Work instruction => Transcribe exactly the lines from the one containing "Ti -2.886 9.317 10.822" through the end of the entries, including both the first and the last, and nothing else.

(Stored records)
Relaxed structures from a DFT study of Ti substituting for Sc at the Σ3 (112)[1-10] symmetric tilt grain boundary in L12 Al3Sc

They can include metastable forms and reference structures, such as a clean host or a free molecule. Learned potentials proposed many of the starting structures, and made any amorphous part.

A periodic cell (Al180Sc59Ti), relaxed in r2SCAN with the first 40 atoms held:
240
Lattice="11.5587 7.0782 0 -11.5587 7.0782 0 0 0 25.6101" pbc="T T T"
Sc 0 2.244 0.125
Sc 0 9.322 0.125
Al -7.167 4.613 0.354
Al -4.392 4.613 0.354
Al 4.392 4.613 0.354
Al 7.167 4.613 0.354
Al -1.486 4.699 0.416
Al 1.485 4.699 0.416
Al -1.486 11.777 0.416
Al 1.485 11.777 0.416
Sc -2.957 2.21 0.86
Sc 2.957 2.21 0.86
Al -5.78 9.195 0.866
Al 5.779 9.195 0.866
Sc -2.957 9.288 0.86
Sc 2.957 9.288 0.86
Al -10.169 7.025 1.826
Al -1.39 7.025 1.826
Al 1.39 7.025 1.826
Al 10.169 7.025 1.826
Al -7.186 6.944 1.862
Al -4.374 6.944 1.862
Al 4.373 6.943 1.862
Al 7.185 6.943 1.862
Al -5.78 4.835 23.697
Sc -2.883 4.805 23.654
Sc 2.883 4.805 23.654
Al 5.779 4.835 23.697
Sc -2.883 11.883 23.654
Sc 2.883 11.883 23.654
Al 0 4.733 23.753
Al 0 11.811 23.753
Al -9.997 7.127 24.718
Al -1.562 7.127 24.718
Al 1.562 7.127 24.718
Al 9.997 7.127 24.718
Al -7.208 7.172 24.718
Al -4.351 7.172 24.718
Al 4.351 7.172 24.718
Al 7.208 7.172 24.718
Al -2.9 4.567 2.748
Al 2.902 4.566 2.747
Al -2.9 11.645 2.747
Al 2.901 11.643 2.747
Sc -5.779 4.559 2.78
Sc 0.001 4.613 2.781
Sc 5.78 4.559 2.779
Sc 0.001 11.69 2.78
Al -1.423 2.214 3.414
Al 1.424 2.216 3.416
Al -1.423 9.293 3.416
Al 1.422 9.293 3.417
Al -7.221 9.273 3.476
Al -4.336 9.275 3.478
Al 4.335 9.273 3.475
Al 7.224 9.274 3.476
Sc -8.675 6.955 4.361
Al -5.779 6.955 4.359
Sc -2.883 6.96 4.363
Al 0.001 6.977 4.357
Sc 2.885 6.955 4.361
Al 5.78 6.953 4.359
Sc 8.675 6.958 4.362
Al 0 14.052 4.356
Al -7.225 4.6 5.234
Al -4.33 4.602 5.234
Al -1.444 4.613 5.231
Al 1.446 4.611 5.228
Al 4.336 4.598 5.234
Al 7.229 4.601 5.232
Al -1.444 11.69 5.227
Al 1.443 11.686 5.228
Al -2.88 2.244 5.992
Sc 0 2.245 5.981
Al 2.885 2.242 5.991
Sc -5.771 9.304 6.014
Al -2.881 9.318 6.001
Sc -0.008 9.325 5.993
Al 2.879 9.32 5.992
Sc 5.779 9.302 6.004
Al -7.231 6.94 6.865
Al -4.321 6.945 6.869
Al 4.33 6.938 6.868
Al 7.234 6.939 6.867
Al -10.121 6.951 6.877
Al -1.442 6.957 6.878
Al 1.44 6.953 6.874
Al 10.119 6.953 6.877
Al -5.779 4.574 7.758
Sc -2.894 4.605 7.784
Al 0.001 4.602 7.754
Sc 2.897 4.593 7.772
Al 5.783 4.571 7.762
Sc -2.891 11.675 7.771
Al -0.003 11.676 7.76
Sc 2.892 11.671 7.772
Al -1.431 2.226 8.48
Al 1.433 2.226 8.484
Al -7.221 9.283 8.475
Al -4.306 9.29 8.507
Al -1.453 9.311 8.516
Al 1.424 9.31 8.485
Al 4.329 9.277 8.474
Al 7.23 9.278 8.474
Sc -5.778 6.931 9.337
Sc 5.788 6.919 9.347
Al -8.657 6.938 9.388
Al 2.907 6.938 9.388
Al 8.656 6.924 9.407
Al -2.903 6.969 9.407
Sc 0.002 6.963 9.407
Sc -0.01 14.028 9.419
Al -1.506 4.693 10.394
Al 1.499 4.681 10.384
Al -1.532 11.714 10.421
Al 1.489 11.756 10.385
Al -7.196 4.646 10.492
Al 4.374 4.643 10.503
Al 7.235 4.598 10.537
Al -4.353 4.664 10.528
Sc -2.883 2.258 10.847
Sc 2.896 2.259 10.846
Ti -2.886 9.317 10.822
Sc 2.875 9.339 10.846
Al 0.002 2.334 10.944
Al -5.749 9.293 10.879
Al 5.778 9.304 10.888
Al -0.033 9.402 10.941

Answer to the problem =>
Ti -2.886 9.317 10.822
Sc 2.875 9.339 10.846
Al 0.002 2.334 10.944
Al -5.749 9.293 10.879
Al 5.778 9.304 10.888
Al -0.033 9.402 10.941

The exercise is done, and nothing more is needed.